Exercise requirements -> Take every line containing "Answer" from the material and copy it.

Supplied information ->
'''
Calculated properties

According to r²SCAN, K2PtCl6-type rubidium hexachlorohafnate has a shear modulus μ of 8 GPa and a Young's modulus of elasticity of 19 GPa.
According to r²SCAN, NiCoO2 (R-3m) has a shear modulus μ of 83 GPa and a Young's modulus of elasticity of 220 GPa.
At the r2SCAN+U level, murdochite-type Ni6MnO8 (Fm-3m) shows a shear modulus μ of 96 GPa and a Young's modulus of elasticity of 245 GPa.
At the r2SCAN+rVV10 level, potassium niobium vanadium oxide (KNbV2O8) (C2/m, no. 12) shows a shear modulus μ of 19 GPa and a Young's modulus of elasticity of 48 GPa.
According to r²SCAN, Sc2S3-type lutetium sesquiselenide has a shear modulus μ of 33 GPa and a Young's modulus of elasticity of 80 GPa.
According to PBE, MgAg3Ga2 (P-3m1) has a shear modulus μ of 15 GPa and a Young's modulus of elasticity of 43 GPa.
According to r²SCAN, intermetallic RuBe (P6_3/mmc, no. 194) has a shear modulus μ of 109 GPa and a Young's modulus of elasticity of 283 GPa.
According to r²SCAN, SrIr2SnAs (P4/nmm) has a shear modulus μ of 45 GPa and a Young's modulus of elasticity of 121 GPa.
According to r²SCAN, gadolinium ruthenium germanide (GdRu2Ge2) (I4/mmm, no. 139) has a shear modulus μ of 67 GPa and a Young's modulus of elasticity of 174 GPa.
At the PBE level, intermetallic Y2Cu9Al8 (R-3m, no. 166) shows a shear modulus μ of 52 GPa and a Young's modulus of elasticity of 135 GPa.
According to r2SCAN+U, BiFe3O12Te3 (R3c, no. 161) has a shear modulus μ of 24.6 GPa and a Young's modulus of elasticity of 60 GPa.
At the r²SCAN level, intermetallic Gd3Ag2Al7 (R-3m, no. 166) shows a shear modulus μ of 61 GPa and a Young's modulus of elasticity of 149 GPa.
According to r²SCAN, ZrCuB (Pmmm) has a shear modulus μ of 72 GPa and a Young's modulus of elasticity of 188 GPa.
According to r2SCAN+rVV10, cesium phosphide (CsP) (P2_12_12_1, no. 19) has a shear modulus μ of 8 GPa and a Young's modulus of elasticity of 21 GPa.
According to r²SCAN, calcium monouranate (CaUO4) (Cmmm, no. 65) (non-spin-polarized) has a shear modulus μ of 48 GPa and a Young's modulus of elasticity of 126 GPa.
According to r²SCAN, BaAgSn (P63/mmc) has a shear modulus μ of 22 GPa and a Young's modulus of elasticity of 55 GPa.
At the PBE level, indium aluminum oxide (InAlO3) (R3c, no. 161) shows a shear modulus μ of 94 GPa and a Young's modulus of elasticity of 238 GPa.
According to r²SCAN, TiOsSi (P-62m) has a shear modulus μ of 112 GPa and a Young's modulus of elasticity of 291 GPa.
At the r²SCAN level, intermetallic Y3In (Pm-3m, no. 221) shows a shear modulus μ of 31 GPa and a Young's modulus of elasticity of 76 GPa.
According to PBE, dysprosium nickel carbide (DyNiC2) (Amm2, no. 38) has a shear modulus μ of 98 GPa and a Young's modulus of elasticity of 244 GPa.
According to r²SCAN, yttrium beryllium silicide (YBeSi) (P6_3/mmc, no. 194) has a shear modulus μ of 88.8 GPa and a Young's modulus of elasticity of 205 GPa.
According to r2SCAN+rVV10, NaZn2BO3Cl2 (R32, no. 155) has a shear modulus μ of 13 GPa and a Young's modulus of elasticity of 34 GPa.
According to r2SCAN+rVV10, RbCoGe2O6 (P63/mcm) (no spin) has a shear modulus μ of 42.4 GPa and a Young's modulus of elasticity of 108 GPa.
At the r²SCAN level, calcium copper germanide (CaCu2Ge2) (I4/mmm, no. 139) shows a shear modulus μ of 46 GPa and a Young's modulus of elasticity of 117 GPa.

Calculations on FeInSi2 (space group Cmcm) with DFT (r2SCAN) yield a cell volume per atom of 14.8 Å3/atom.
With DFT-PBEsol, we obtain for CsPbI3 (space group Cmcm) (remark: doubtful) a hole effective mass m_h* harmonically averaged over directions of 0.495 m_e.
Calculations on ScSn2TaO6 (space group Fm-3m) with DFT (r2SCAN) yield an E_f of -2.42 eV per atom.
Calculations on Zr4AuAsO2 (space group P-6m2) with MACE-MPA-0 (machine-learned potential) yield a bulk modulus K of 162 GPa.
Calculations on 4H-ZnS (space group P63mc) (+1% (11-20) biaxial strain, out-of-plane dimension fixed) with PET-MAD-S 1.6 (machine-learned potential) yield a strain energy of 2.141 meV per atom and an average in-plane stress (σ_xx + σ_yy)/2 (tensile > 0) of 1.705 GPa.
With TPSS, we obtain for RbLiWO4 (space group P63) a cell volume per atom of 19.1 Å3/atom.
Calculations on Nb15In (space group Pm-3m) ([001]–[110] shear strain: +3%) with PET-OMat-S (machine-learned potential) yield a strain energy of 0.465 meV per atom and a shear stress τ of 0.329 GPa.
With DFT (r2SCAN), we obtain for MnNi3Ga2 (space group P-3m1) (uud state) a net magnetic moment μ of 0.25 Bohr magnetons per atom.
Calculations on MnRhNiGa (space group Pmmm) with SevenNet-0 (machine-learned potential) yield a wavenumber of the lowest-lying optical phonon at the Brillouin zone centre (negative if imaginary) of 90.05 cm-1.
With DFT-PBEsol, we obtain for MnFe2Pd2Ni7 (space group Pmm2) a longest Pd bond length in the first coordination shell of 2.586 Å.
Calculations on Mn8Ge (space group I4/mmm) with DFT (r2SCAN) yield a mean density of states in a window of roughly ±0.2 eV centred on E_F of 1.083 states/eV per atom.
With HSE12, we obtain for Zr4GaSi (space group I422) a second-order elastic constant C33 of 251.1 GPa, a second-order elastic constant C44 of 104.2 GPa, a Hill-averaged Poisson ratio of 0.215, a longitudinal wave speed c_L in a polycrystal of 6.097 km/s, a polycrystalline transverse sound velocity of 3.674 km/s and a Debye temperature (elastic) of 446.9 K.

Calculated properties

compound  method  result
In(101)/BaSnO3(110) interface, fit 3  r2SCAN+rVV10  minimum distance across the interface d_min 2.11 Å; interface dipole (ID) -0.625 eV
ZrSi2(010)/cubic GeTe(100) interface  r2SCAN+rVV10  minimum distance across the interface d_min 2.60 Å; interface dipole (ID) -0.704 eV
TiRu(110)/SnO2(110) interface  r2SCAN+rVV10  minimum distance across the interface d_min 2.07 Å; interface dipole (ID) -1.31 eV
P4/mmm TiAl(001) on I4/mmm SrO2(001)  r2SCAN+rVV10  minimum distance across the interface d_min 1.84 Å; interface dipole (ID) 2.07 eV
P63/mmc Zn(0001) on Pnma Sb2Se3(100)  r2SCAN+rVV10  minimum distance across the interface d_min 2.56 Å; interface dipole (ID) 0.142 eV
Au(111)/BiI3(0001) interface  r2SCAN+rVV10  minimum distance across the interface d_min 3.13 Å; interface dipole (ID) 0.746 eV
I4/mcm CuAl2(101) on Fm-3m MgO(100), fit 2  r2SCAN+rVV10  minimum distance across the interface d_min 1.91 Å; interface dipole (ID) 2.02 eV
Mo3B2(110)/MgO(100) interface, fit 2  r2SCAN+rVV10  minimum distance across the interface d_min 2.25 Å; interface dipole (ID) 2.63 eV
Fm-3m LaS(100) on I-42d MgSiAs2(001)  r2SCAN+rVV10  minimum distance across the interface d_min 2.90 Å; interface dipole (ID) -3.29 eV
Pnma GeSe(100) on P3221 SiO2(01-11)  r2SCAN+rVV10  minimum distance across the interface d_min 1.84 Å
NdPt2(100)/CaO(100) interface  r2SCAN+rVV10  minimum distance across the interface d_min 2.35 Å; interface dipole (ID) 2.59 eV
Fm-3m Al(111) on F-43m GaP(111)B, fit 2  r2SCAN+rVV10  minimum distance across the interface d_min 2.45 Å; interface dipole (ID) -0.281 eV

Calculated properties

Task: estimate the r2SCAN with HSE06 band edges result for Ge on B's site in Ag3BO3 (R-3c) (in equilibrium with the phases into which the crystal would decompose).
Answer: defect formation energy E^f for a mid-gap Fermi level 2.64 eV

Task: estimate the r2SCAN+rVV10 with HSE06 band edges result for an oxygen substitutional on arsenic in monoclinic K3Al2As3 (P21/m, monoclinic) (site 2e, (x, y, z) = (0.67, 0.25, 0.26), μ limit with the lowest defect E_form) (remark: further charges may be stable).
Answer: defect formation energy E^f for a mid-gap Fermi level 0.92 eV

Task: estimate the r2SCAN with HSE06 band edges result for a fluorine substitutional on sulfur in perovskite calcium zirconium sulfide (Wyckoff 4c, x = 0.46, y = 0.25, z = 0.63, in the chemical potential limit that most favors the defect).
Answer: defect formation energy E^f for a mid-gap Fermi level 0.23 eV

Task: estimate the r2SCAN with HSE06 band edges result for a silicon substitutional on antimony in double perovskite Ba2InSbO6 (growth conditions giving the lowest defect formation energy) (remark: further charges may be stable).
Answer: defect formation energy E^f for a mid-gap Fermi level 3.42 eV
'''
Task response ->
Answer: defect formation energy E^f for a mid-gap Fermi level 2.64 eV
Answer: defect formation energy E^f for a mid-gap Fermi level 0.92 eV
Answer: defect formation energy E^f for a mid-gap Fermi level 0.23 eV
Answer: defect formation energy E^f for a mid-gap Fermi level 3.42 eV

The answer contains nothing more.